PROBLEM STATEMENT
From the line below that contains "- ordered Sc0.5Al0.5ZrN" to the line that contains "- Zr6AuSn2 in", repeat every line exactly, both ends included, and nothing else.

++++ TASK INPUT ++++

Calculated properties

- ordered Sc0.5Al0.5ZrN in P63/mmc: DFT (r2SCAN) shear modulus μ 121 GPa, E-modulus 291 GPa
- low quartz (SiO2): DFT (r2SCAN) shear modulus μ 44 GPa, E-modulus 96 GPa; vs experiment: shear modulus 45 GPa (quartz), Young's modulus 76 GPa (quartz, single crystal, whisker, tensile along whisker axis)
- Ti2V9Se16 in P-1: DFT (PBEsol) shear modulus μ 54 GPa, E-modulus 130 GPa
- Ca2MnCr2VO8 in Pc: r²SCAN+U shear modulus μ 101 GPa, E-modulus 256 GPa
- GaS (gallium sulfide) in R-3m: r²SCAN+rVV10 shear modulus μ 23 GPa, E-modulus 57 GPa
- Ti-Cu-Sn compound TiCuSn in P63mc: DFT (r2SCAN) shear modulus μ 56 GPa, E-modulus 142 GPa
- half-Heusler LiMgAs: DFT (r2SCAN) shear modulus μ 41 GPa, E-modulus 97 GPa
- LaBi3S6 (lanthanum bismuth sulfide) in P21/m: r²SCAN+rVV10 shear modulus μ 20 GPa, E-modulus 53 GPa
- V2O5 (vanadium oxide) in P-4m2: DFT (r2SCAN) shear modulus μ 40 GPa, E-modulus 101 GPa
- Zr4BN3 in Pm-3m: DFT (r2SCAN) shear modulus μ 160 GPa, E-modulus 390 GPa
- AcMgSi (actinium magnesium silicide) in P4/nmm: DFT (r2SCAN) shear modulus μ 40 GPa, E-modulus 97 GPa
- Zr3As3Te in I-43m: DFT (r2SCAN) shear modulus μ 51 GPa, E-modulus 127 GPa
- Zr6AuSn2 in P-62m: r²SCAN+rVV10 shear modulus μ 56 GPa, E-modulus 146 GPa
- Fe5ZnB2 (iron zinc boride) in I4/mcm: DFT (r2SCAN) shear modulus μ 107 GPa, E-modulus 269 GPa
- ZnTaReON3 in P-4m2: DFT (r2SCAN) shear modulus μ 102 GPa, E-modulus 265 GPa
- NbPd3 in P63/mmc: DFT (PBEsol) shear modulus μ 93 GPa, E-modulus 245 GPa
- Ba2WO2N2 in C2/m: DFT (r2SCAN) shear modulus μ 21 GPa, E-modulus 58 GPa
- BaW24Al6B24 in P-42m: DFT (r2SCAN) shear modulus μ 135 GPa, E-modulus 327 GPa
- NbNCl2 in C2/m: r²SCAN+rVV10 shear modulus μ 18 GPa, E-modulus 44 GPa
- RbSc4Zr3N8 (rubidium scandium zirconium nitride) in C2/m: DFT (r2SCAN) shear modulus μ 116 GPa, E-modulus 287 GPa
- ordered BaGe0.5Si0.5 in Amm2: r²SCAN+rVV10 shear modulus μ 20 GPa, E-modulus 51 GPa
- YBi14MoAs8S12 in Cm: r²SCAN+rVV10 shear modulus μ 25 GPa, E-modulus 63 GPa
- Li6LaSb3 (lithium lanthanum antimonide) in R-3m: DFT (r2SCAN) shear modulus μ 31 GPa, E-modulus 73 GPa
- K2Sc6Te9 (potassium scandium telluride) in P-31m: r²SCAN+rVV10 shear modulus μ 21 GPa, E-modulus 53 GPa
- Cs2RuRh3Sb4 (cesium ruthenium rhodium antimonide) in C222: DFT (PBEsol) shear modulus μ 25 GPa, E-modulus 61 GPa
- Os3B4 (osmium boride) in P63/mmc: DFT (r2SCAN) shear modulus μ 221 GPa, E-modulus 551 GPa
- Y4Ta3C7 (yttrium tantalum carbide) in R-3m: DFT (r2SCAN) shear modulus μ 145 GPa, E-modulus 351 GPa
- Hf2WB6 in R-3m: DFT (r2SCAN) shear modulus μ 208 GPa, E-modulus 501 GPa
- Ti-Nb-Mo compound TiNbMo in P3m1: DFT (PBEsol) shear modulus μ 47 GPa, E-modulus 130 GPa
- Mg3In4Al3SnSbN12 in P1: DFT (r2SCAN) shear modulus μ 75 GPa, E-modulus 194 GPa
- Zn3(BO3)2 in Pnnm: DFT (r2SCAN) shear modulus μ 56 GPa, E-modulus 151 GPa
- Na2HI in Cmcm: r²SCAN+rVV10 shear modulus μ 11 GPa, E-modulus 27 GPa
Simulation summary

* HfZrNbN3 (space group P-6m2), neutral Zr vacancy, 48-atom cell: r²SCAN average displacement of first-nearest-neighbor atoms away from the defect site 0.071 Å, maximum atomic displacement in the host lattice 0.077 Å
* Mo₂SSe₂Te (space group P3m1): HSE06 computed largest spacing between adjacent energy levels near the Fermi level 0.841 eV, computed E_LUMO − E_HOMO 0.841 eV
* AgCu₅(1 0 0) slab (space group Cmmm), 10.9 Å film: HISS electronic density of states near the Fermi level (within about 0.2 eV) 0.204 states/eV per atom
* ZnSnPBi (space group Cc): PBEsol bulk elastic modulus 52 GPa
* Ti₃MoRh(0 0 1) slab (space group Cmcm), 6.6 Å film: HSE12s electronic density of states near the Fermi level (within about 0.2 eV) 0.658 states/eV per atom
* Cd2ZnWO6 (space group P21/c), (010) surface, 5.5 Å film: r²SCAN specific surface energy 0.8 J m⁻²
* Na₂Li₂NpO₅(0 1 0) slab (space group Cm), 4.5 Å film: r²SCAN computed E_gap 1.7 eV
* Mg₂GeSiN₄ (space group Pmn2₁): r2SCAN+D3(BJ)-ATM formation enthalpy -1.0 eV/atom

{"compound": "NH2/NH-terminated β-Si3N4(0001) (6.0 NH2 nm⁻², 6.0 NH nm⁻²)", "system": "band of the rock of CH3 bonded to N (mixed with the antisymmetric Hf-N stretch of N bonded to two C and Hf; the 3rd highest in wavenumber of 3 such; 2 modes per cell) at the reacting site after the step N-H* + Hf(NMe2)4 → N-Hf(NMe2)3* + HNMe2, 1.5 nm² cell", "method": "r²SCAN+rVV10", "remark": "not checked against measurements; the product may have lower forms", "IR band intensity per simulation cell (electric field along the surface normal) [km/mol]": 11}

++++

EXERCISE OUTPUT
- ordered Sc0.5Al0.5ZrN in P63/mmc: DFT (r2SCAN) shear modulus μ 121 GPa, E-modulus 291 GPa
- low quartz (SiO2): DFT (r2SCAN) shear modulus μ 44 GPa, E-modulus 96 GPa; vs experiment: shear modulus 45 GPa (quartz), Young's modulus 76 GPa (quartz, single crystal, whisker, tensile along whisker axis)
- Ti2V9Se16 in P-1: DFT (PBEsol) shear modulus μ 54 GPa, E-modulus 130 GPa
- Ca2MnCr2VO8 in Pc: r²SCAN+U shear modulus μ 101 GPa, E-modulus 256 GPa
- GaS (gallium sulfide) in R-3m: r²SCAN+rVV10 shear modulus μ 23 GPa, E-modulus 57 GPa
- Ti-Cu-Sn compound TiCuSn in P63mc: DFT (r2SCAN) shear modulus μ 56 GPa, E-modulus 142 GPa
- half-Heusler LiMgAs: DFT (r2SCAN) shear modulus μ 41 GPa, E-modulus 97 GPa
- LaBi3S6 (lanthanum bismuth sulfide) in P21/m: r²SCAN+rVV10 shear modulus μ 20 GPa, E-modulus 53 GPa
- V2O5 (vanadium oxide) in P-4m2: DFT (r2SCAN) shear modulus μ 40 GPa, E-modulus 101 GPa
- Zr4BN3 in Pm-3m: DFT (r2SCAN) shear modulus μ 160 GPa, E-modulus 390 GPa
- AcMgSi (actinium magnesium silicide) in P4/nmm: DFT (r2SCAN) shear modulus μ 40 GPa, E-modulus 97 GPa
- Zr3As3Te in I-43m: DFT (r2SCAN) shear modulus μ 51 GPa, E-modulus 127 GPa
- Zr6AuSn2 in P-62m: r²SCAN+rVV10 shear modulus μ 56 GPa, E-modulus 146 GPa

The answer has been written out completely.